## [Exercise brief]
Work through the entries below and show every line in which "band" is found.

[Records for the task — start]

{"formula": "BaRh2P4O14", "sg": "P-1", "xc": "r2SCAN meta-GGA", "mh* along b [mₑ]": 2.0, "hole mass 8° off the c-axis [mₑ]": 8.6}
{"formula": "KNBr", "sg": "C2/m", "xc": "r2SCAN+rVV10", "hole effective mass perpendicular to the ab plane [mₑ]": 1.3, "mh* along b [mₑ]": 4.7, "a-axis hole effective mass [mₑ]": 5.7}
{"formula": "Er3O2F5", "sg": "Pnma", "xc": "r2SCAN meta-GGA", "a-axis hole effective mass [mₑ]": 0.85, "hole effective mass along the c axis [mₑ]": 20}
{"formula": "In5CuSe8", "sg": "P-42m", "xc": "r2SCAN+rVV10", "hole eff. mass (ab plane) [mₑ]": 1.1, "hole effective mass along the c axis [mₑ]": 9.3}
{"formula": "PdMgRbCl6", "sg": "C2", "xc": "r2SCAN+rVV10", "hole band mass in a direction inclined at 5° to [100] [mₑ]": 4.9, "mh* along b [mₑ]": 18}
{"formula": "C18H16ClN3O2", "sg": "P-1", "xc": "r2SCAN+rVV10", "hole mass 5° off the c-axis [mₑ]": 2.5, "hole band mass in a direction inclined at 6° to [100] [mₑ]": 13}
{"formula": "CsNpSn2Br8", "sg": "P-1", "xc": "r2SCAN+rVV10", "hole mass 3° off [1−10] [mₑ]": 1.9, "hole mass 5° off [110] [mₑ]": 34}
{"formula": "NaBaClF2", "sg": "P4mm", "xc": "r2SCAN meta-GGA", "hole eff. mass (ab plane) [mₑ]": 2.8}
{"formula": "Pb2TeO6", "sg": "P-31c", "xc": "r2SCAN meta-GGA", "hole eff. mass (ab plane) [mₑ]": 0.85, "hole effective mass along the c axis [mₑ]": 0.61}
{"formula": "TlGeRuO6", "sg": "P312", "xc": "r2SCAN meta-GGA", "hole eff. mass (ab plane) [mₑ]": 2.7, "hole effective mass along the c axis [mₑ]": 3.2}
{"formula": "TcAgCl4", "sg": "P-1", "xc": "r2SCAN+rVV10", "hole mass 23° off the c-axis [mₑ]": 4.4, "hole mass 19° off [11−1] [mₑ]": 5.7, "effective mass of holes at 24° to the b-axis [mₑ]": 13}
{"formula": "Pa2MnCdO8", "sg": "C2", "xc": "r2SCAN meta-GGA", "m* of holes at 5° from the normal to (001) [mₑ]": 1.7, "hole band mass in a direction inclined at 5° to [100] [mₑ]": 14, "mh* along b [mₑ]": 17}
{"formula": "Hg2Fr3Cl2F5", "sg": "I4/mmm", "xc": "r2SCAN+rVV10", "hole eff. mass (ab plane) [mₑ]": 1.8}
{"formula": "AgMgC2O6", "sg": "P-1", "xc": "r2SCAN meta-GGA", "hole band mass in a direction inclined at 2° to [100] [mₑ]": 1.6, "hole mass 27° off [01−1] [mₑ]": 9.0, "m* of holes at 18° from the normal to (001) [mₑ]": 44}
{"formula": "MnRb2SbF6", "sg": "I4/mmm", "xc": "r2SCAN+U", "hole eff. mass (ab plane) [mₑ]": 24, "hole effective mass along the c axis [mₑ]": 3.4}
{"formula": "KF2", "sg": "C2", "xc": "r2SCAN meta-GGA", "mh* along b [mₑ]": 5.8}
{"formula": "La2GeRuO8", "sg": "C2", "xc": "r2SCAN meta-GGA", "m* of holes at 3° from the normal to (001) [mₑ]": 3.3, "mh* along b [mₑ]": 12, "hole band mass in a direction inclined at 3° to [100] [mₑ]": 21}
{"formula": "PaAgCaS4", "sg": "Imma", "xc": "r2SCAN+rVV10", "mh* along b [mₑ]": 2.5, "a-axis hole effective mass [mₑ]": 3.2, "hole effective mass along the c axis [mₑ]": 3.6}
{"formula": "SnInICl2", "sg": "P1", "xc": "r2SCAN+rVV10", "hole eff. mass (8° from bc-plane normal) [mₑ]": 0.58, "hole mass 7° off [011] [mₑ]": 0.77, "hole mass 8° off [01−1] [mₑ]": 0.82}
{"formula": "PtGeTe", "sg": "Pca21", "xc": "r2SCAN meta-GGA", "mh* along b [mₑ]": 0.18, "a-axis hole effective mass [mₑ]": 0.20, "hole effective mass along the c axis [mₑ]": 0.46}
{"formula": "CdYIO6", "sg": "P-31c", "xc": "r2SCAN meta-GGA", "hole eff. mass (ab plane) [mₑ]": 6.4, "hole effective mass along the c axis [mₑ]": 3.0}
{"formula": "ZnHgCl2", "sg": "I4/mcm", "xc": "r2SCAN+rVV10", "hole eff. mass (ab plane) [mₑ]": 2.0, "hole effective mass along the c axis [mₑ]": 0.050}
{"formula": "SnMn2O4", "sg": "Imma", "xc": "r2SCAN+U", "a-axis hole effective mass [mₑ]": 0.98, "hole effective mass along the c axis [mₑ]": 32}
{"formula": "Re2La3O10", "sg": "C2/m", "xc": "r2SCAN meta-GGA", "hole eff. mass (18° from bc-plane normal) [mₑ]": 8.5, "mh* along b [mₑ]": 10, "hole mass 18° off the c-axis [mₑ]": 42}
{"formula": "VCs3O3S", "sg": "P21/m", "xc": "r2SCAN+rVV10", "mh* along b [mₑ]": 4.9, "hole band mass in a direction inclined at 2° to [100] [mₑ]": 11}
{"formula": "Al2BaTeO6", "sg": "C2/c", "xc": "r2SCAN meta-GGA", "m* of holes at 15° from the normal to (001) [mₑ]": 4.7, "mh* along b [mₑ]": 6.8, "hole band mass in a direction inclined at 15° to [100] [mₑ]": 9.8}
{"formula": "TlLi2NaF6", "sg": "R3", "xc": "r2SCAN meta-GGA", "hole eff. mass (ab plane) [mₑ]": 11, "hole effective mass along the c axis [mₑ]": 8.6}
{"formula": "C8H8OS2", "sg": "P-1", "xc": "r2SCAN+rVV10", "hole mass 21° off the c-axis [mₑ]": 3.7, "hole mass 23° off [01−1] [mₑ]": 4.3, "hole eff. mass (12° from bc-plane normal) [mₑ]": 8.3}
{"formula": "W2U11Li8Na2O44", "sg": "P-1", "xc": "r2SCAN meta-GGA", "hole band mass in a direction inclined at 2° to [100] [mₑ]": 3.9, "m* of holes at 11° from the normal to (001) [mₑ]": 7.0}
{"formula": "Ac4PdO7", "sg": "C2/m", "xc": "r2SCAN meta-GGA", "mh* along b [mₑ]": 1.3, "hole effective mass along the c axis [mₑ]": 3.3}
{"formula": "PaIBr2", "sg": "Imm2", "xc": "r2SCAN+rVV10", "a-axis hole effective mass [mₑ]": 19}
{"formula": "C4H4ClN3", "sg": "P21/c", "xc": "r2SCAN+rVV10", "hole band mass in a direction inclined at 23° to [100] [mₑ]": 5.9, "hole mass 16° off [101] [mₑ]": 13, "mh* along b [mₑ]": 37}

[Records for the task — finish]

## [Exercise output]
{"formula": "PdMgRbCl6", "sg": "C2", "xc": "r2SCAN+rVV10", "hole band mass in a direction inclined at 5° to [100] [mₑ]": 4.9, "mh* along b [mₑ]": 18}
{"formula": "C18H16ClN3O2", "sg": "P-1", "xc": "r2SCAN+rVV10", "hole mass 5° off the c-axis [mₑ]": 2.5, "hole band mass in a direction inclined at 6° to [100] [mₑ]": 13}
{"formula": "Pa2MnCdO8", "sg": "C2", "xc": "r2SCAN meta-GGA", "m* of holes at 5° from the normal to (001) [mₑ]": 1.7, "hole band mass in a direction inclined at 5° to [100] [mₑ]": 14, "mh* along b [mₑ]": 17}
{"formula": "AgMgC2O6", "sg": "P-1", "xc": "r2SCAN meta-GGA", "hole band mass in a direction inclined at 2° to [100] [mₑ]": 1.6, "hole mass 27° off [01−1] [mₑ]": 9.0, "m* of holes at 18° from the normal to (001) [mₑ]": 44}
{"formula": "La2GeRuO8", "sg": "C2", "xc": "r2SCAN meta-GGA", "m* of holes at 3° from the normal to (001) [mₑ]": 3.3, "mh* along b [mₑ]": 12, "hole band mass in a direction inclined at 3° to [100] [mₑ]": 21}
{"formula": "VCs3O3S", "sg": "P21/m", "xc": "r2SCAN+rVV10", "mh* along b [mₑ]": 4.9, "hole band mass in a direction inclined at 2° to [100] [mₑ]": 11}
{"formula": "Al2BaTeO6", "sg": "C2/c", "xc": "r2SCAN meta-GGA", "m* of holes at 15° from the normal to (001) [mₑ]": 4.7, "mh* along b [mₑ]": 6.8, "hole band mass in a direction inclined at 15° to [100] [mₑ]": 9.8}
{"formula": "W2U11Li8Na2O44", "sg": "P-1", "xc": "r2SCAN meta-GGA", "hole band mass in a direction inclined at 2° to [100] [mₑ]": 3.9, "m* of holes at 11° from the normal to (001) [mₑ]": 7.0}
{"formula": "C4H4ClN3", "sg": "P21/c", "xc": "r2SCAN+rVV10", "hole band mass in a direction inclined at 23° to [100] [mₑ]": 5.9, "hole mass 16° off [101] [mₑ]": 13, "mh* along b [mₑ]": 37}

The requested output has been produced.